**Exercise requirements**
What lines in the records below mention "that"? List them all.

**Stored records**
Rough figures, taken from calculations and perturbed at random

* monoclinic HfO2, W occupying one Hf site and one Sr atom in place of a host Hf atom on neighbouring sites: approximate HSE06 binding energy for Sr_Hf(-2) + W_Hf(-1) → Sr_Hf–W_Hf(-3) -0.13 eV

Machine-learning estimates, not calculations

| Crystal | Functional | Remark | W<sub>sep</sub> [J m-2] |
|---|---|---|---|
| R-3m LiPb(11-20) on I4/mmm Mn3Ga(001) | ML-predicted r²SCAN+rVV10 | - | 1.86 |
| R-3m Ge<sub>4</sub>As<sub>2</sub>Te<sub>7</sub>(0001) with a Pnma Co<sub>2</sub>Si(101) overlayer | ML-predicted r²SCAN+rVV10 | this method failed a lab check: work of separation | 1.83 |
| Pm-3m ScPt3(110) on P-43m Cu3VS4(110) | ML-predicted r²SCAN+rVV10 | this method failed a lab check: work of separation | 2.12 |
| Fm-3m Li<sub>2</sub>Te(110) with a P6<sub>3</sub>/mmc Ru(0001) overlayer | ML-predicted r²SCAN+rVV10 | this method failed a lab check: work of separation | 1.35 |
| C2/m Sr<sub>2</sub>Ru<sub>3</sub>O<sub>10</sub>(100) with a Fm-3m Rh(110) overlayer | ML-predicted r²SCAN+rVV10 | - | 2.1 |
| P6<sub>3</sub>/mmc Zr<sub>2</sub>N<sub>2</sub>S(0001) with a P3<sub>1</sub>21 GaAsO<sub>4</sub>(0001) overlayer | ML-predicted r²SCAN+rVV10 | - | 1.71 |
| Fm-3m Mg2Ge(111) on P21/c Ba2Bi2O5(100) | ML-predicted r²SCAN+rVV10 | - | 0.79 |
| TiAl(101) deposited on Nb<sub>2</sub>C(01−12) (anti-CdI2 structure) | ML-predicted r²SCAN+rVV10 | this method has passed no lab check, and failed one on pairs that react | 3.31 |
| R-3 MgTiO<sub>3</sub>(01-12) with a P2<sub>1</sub>/m ZrSe<sub>3</sub>(001) overlayer | ML-predicted r²SCAN+rVV10 | - | 0.4 |
| Os(0001) on LaPO4(001) (monazite structure) | ML-predicted r²SCAN+rVV10 | this method failed a lab check: a work of adhesion's change between two substrates | 1.01 |
| Ccce AuSn<sub>4</sub>(001) with a P4/mmm PdHg(110) overlayer | ML-predicted r²SCAN+rVV10 | - | 1.48 |
| I-4 Ni<sub>3</sub>P(101) with a Pm-3m MgPd(110) overlayer | ML-predicted r²SCAN+rVV10 | - | 2.68 |
| I4<sub>1</sub>/a CaWO<sub>4</sub>(001) with a Pm-3m LaAlO<sub>3</sub>(100) overlayer | ML-predicted r²SCAN+rVV10 | - | 1.6 |
| Pm-3m VRh3(110) on Cmcm La3TaO7(001) | ML-predicted r²SCAN+rVV10 | this method failed a lab check: work of separation | 2.59 |
| Ir(001) deposited on B-ended ReB<sub>2</sub>(0001) (rhenium diboride structure) | ML-predicted r²SCAN+rVV10 | this method has passed no lab check, and failed one on pairs that react | 4.45 |
| Fd-3m LiGa(111) with a Fd-3m Bi<sub>2</sub>Ir<sub>2</sub>O<sub>7</sub>(111) overlayer | ML-predicted r²SCAN+rVV10 | - | 2.23 |
| Pm-3m Pd<sub>3</sub>Sn(111) with a P-6m2 TaN(10-10) overlayer | ML-predicted r²SCAN+rVV10 | - | 1.59 |
| Ni(001) on Si2N2O(110) (sinoite structure) | ML-predicted r²SCAN+rVV10 | this method failed its lab check | 2.32 |
| Cmc2<sub>1</sub> Sr<sub>2</sub>Nb<sub>2</sub>O<sub>7</sub>(010) with an I4/mmm Sr<sub>2</sub>TiO<sub>4</sub>(001) overlayer | ML-predicted r²SCAN+rVV10 | - | 1.1 |
| P63/mmc V2AlC(0001) on Pnma GeSe(100) | ML-predicted r²SCAN+rVV10 | this method failed a lab check: work of separation | 2.86 |
| Pm-3m SrTiO<sub>3</sub>(110) with a P-6m2 MoC(10-10) overlayer | ML-predicted r²SCAN+rVV10 | this method failed a lab check: work of separation | 1.31 |
| P4/mbm YB<sub>4</sub>(100) with a Pbcn Mo<sub>2</sub>C(101) overlayer | ML-predicted r²SCAN+rVV10 | - | 3.76 |
| Cmcm CaAg(010) with an I4/mmm NbPd<sub>3</sub>(112) overlayer | ML-predicted r²SCAN+rVV10 | - | 2.35 |
| Amm2 BaTiO<sub>3</sub>(100) with a Cmc2<sub>1</sub> Rb<sub>2</sub>Se<sub>3</sub>(010) overlayer | ML-predicted r²SCAN+rVV10 | - | 0.75 |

Approximate values: calculated results with some random noise added.

The approximate r2SCAN functional places the migration energy along [0 0 1] for the As–vacancy pair moving on the N sublattice in orthorhombic Si2N2O (charge state +1) (remark: The program warned of excitonic_instability at the lowest form or on the highest hop, so an electronic state may not be the lowest; At the highest saddle the closed shell isn't the lowest electronic state) at about 4.38 eV.
When Mo migration by the interstitial mechanism in CdTe (F-43m, zinc-blende, charge +1, unpaired electrons: 5) is treated with approximate r2SCAN, the migration barrier for 3D diffusion is 0.24 eV.
Evaluating the migration barrier for 3D diffusion for S migration by the vacancy mechanism in GaAs (F-43m, zinc-blende, on As's site, paired with a vacancy of As, charge +2) (remark: The guest and the vacancy have formal charges of one sign, so they may repel, and be kept together only by the definition) with approximate HSE06 gives 2.13 eV.
For migration of the Mg interstitial in bixbyite Sc2O3 (charge state +2) (remark: 1 of the search's elastic bands or relaxations gave no result, which could hide a lower path), the migration barrier for 3D diffusion expected from approximate HSE06 is 1.29 eV.
Evaluating the E_mig within the (0 0 1) plane for migration of the Ru interstitial in ordered zinc-blende InGaAs2 (charge state +1, unpaired electrons: 1) (remark: The search reached its limit of time before it had tried every likely hop, so a lower path is likelier than usual) with approximate r2SCAN gives 0.51 eV.

Estimated by a model fitted to DFT

Crystal  Functional  Remark  Work of separation [J/m²]
α-Ga (100) on cubic hafnium nitride (100)  ML-estimated r²SCAN+rVV10  -  1.83
I4/mmm Na4OI2(001) on Fd-3m Ca2Ta2O7(100)  ML-estimated r²SCAN+rVV10  -  0.45
bcc niobium (100) on tetragonal dysprosium oxytelluride (103)  ML-estimated r²SCAN+rVV10  this method failed a lab check: work of separation  2.05
hexagonal Pt<sub>2</sub>Ge (11-21) on tetragonal tantalum phosphide (101)  ML-estimated r²SCAN+rVV10  -  3.19
Fm-3m Ba2MgWO6(100) on F-43m GaP(100)  ML-estimated r²SCAN+rVV10  -  1.54
trigonal tantalum hemicarbide (0001) on rhombohedral yttrium oxyfluoride (0001)  ML-estimated r²SCAN+rVV10  this method failed a lab check: work of separation  0.69
Pn-3m SiC2N4(110) on P213 OsSi(110)  ML-estimated r²SCAN+rVV10  -  1.12
lanthanum (001) bonded to SrO-terminated strontium titanate (001)  ML-estimated r²SCAN+rVV10  this method failed a lab check: a work of adhesion's change between two substrates  1.07
cubic carbon (110) on hexagonal molybdenum ditelluride (0001)  ML-estimated r²SCAN+rVV10  -  0.44
hexagonal Zr<sub>5</sub>Al<sub>3</sub>C (10-10) on cubic aluminum arsenide (110)  ML-estimated r²SCAN+rVV10  this method failed a lab check: work of separation  1.91
CuPd (110) bonded to niobium disilicide (0001)  ML-estimated r²SCAN+rVV10  this method has passed no lab check, and failed one on pairs that react  3.98
cubic Pd<sub>3</sub>Sn (100) on cubic rubidium selenide (111)  ML-estimated r²SCAN+rVV10  this method failed a lab check: work of separation  0.9
hafnium (0001) bonded to lead tungstate (001)  ML-estimated r²SCAN+rVV10  this method failed a lab check: a work of adhesion's change between two substrates  2.6
Pm-3m SrHg(110) on R-3m CuRhO2(10-14)  ML-estimated r²SCAN+rVV10  this method failed a lab check: work of separation  3.13
rhombohedral lanthanum aluminate (01-12) on tetragonal zirconia (001)  ML-estimated r²SCAN+rVV10  -  1.93
Fm-3m Co(111) on Pnnm In4Se3(010)  ML-estimated r²SCAN+rVV10  this method failed a lab check: work of separation  0.91
perovskite Ti<sub>3</sub>AlC (111) on cubic TmMg (110)  ML-estimated r²SCAN+rVV10  -  3.17
rhombohedral arsenic (0001) on tetragonal zinc fluoride (110)  ML-estimated r²SCAN+rVV10  this method failed a lab check: work of separation  0.35
cubic lead sulfide (110) on tetragonal Th<sub>2</sub>N<sub>2</sub>Te (103)  ML-estimated r²SCAN+rVV10  -  0.68
cubic zirconium dodecaboride (100) on tetragonal strontium peroxide (001)  ML-estimated r²SCAN+rVV10  this method failed a lab check: work of separation  4.51
fcc thorium (100) on tetragonal magnesium fluoride (110)  ML-estimated r²SCAN+rVV10  this method failed a lab check: work of separation  0.84
B2 HoRh (110) on pyrite-type palladium diarsenide (100)  ML-estimated r²SCAN+rVV10  -  2.57
hexagonal magnesium (10-10) on cubic SnF<sub>3</sub> (111)  ML-estimated r²SCAN+rVV10  this method failed a lab check: work of separation  1.4
Pm-3m TiRe(111) on Pm-3n Nb3Sn(111)  ML-estimated r²SCAN+rVV10  -  6.29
Machine-learning estimates, not calculations

compound & functional & remark & work of separation [J/m2] \\
\hline
HoTl(110) (Pm$\bar{3}$m)/YP(100) (Fm$\bar{3}$m) interface & estimated r²SCAN+rVV10 & - & 1.31 \\
Cu(110) (Fm$\bar{3}$m)/TaO$_2$(100) (P4$_2$/mnm) interface & estimated r²SCAN+rVV10 & - & 0.83 \\
CaIr$_2$P$_2$(10$\bar{1}$0) (P3$_2$21)/MnF$_2$(110) (P4$_2$/mnm) interface & estimated r²SCAN+rVV10 & - & 1.17 \\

**Answer space**
| TiAl(101) deposited on Nb<sub>2</sub>C(01−12) (anti-CdI2 structure) | ML-predicted r²SCAN+rVV10 | this method has passed no lab check, and failed one on pairs that react | 3.31 |
| Ir(001) deposited on B-ended ReB<sub>2</sub>(0001) (rhenium diboride structure) | ML-predicted r²SCAN+rVV10 | this method has passed no lab check, and failed one on pairs that react | 4.45 |
CuPd (110) bonded to niobium disilicide (0001)  ML-estimated r²SCAN+rVV10  this method has passed no lab check, and failed one on pairs that react  3.98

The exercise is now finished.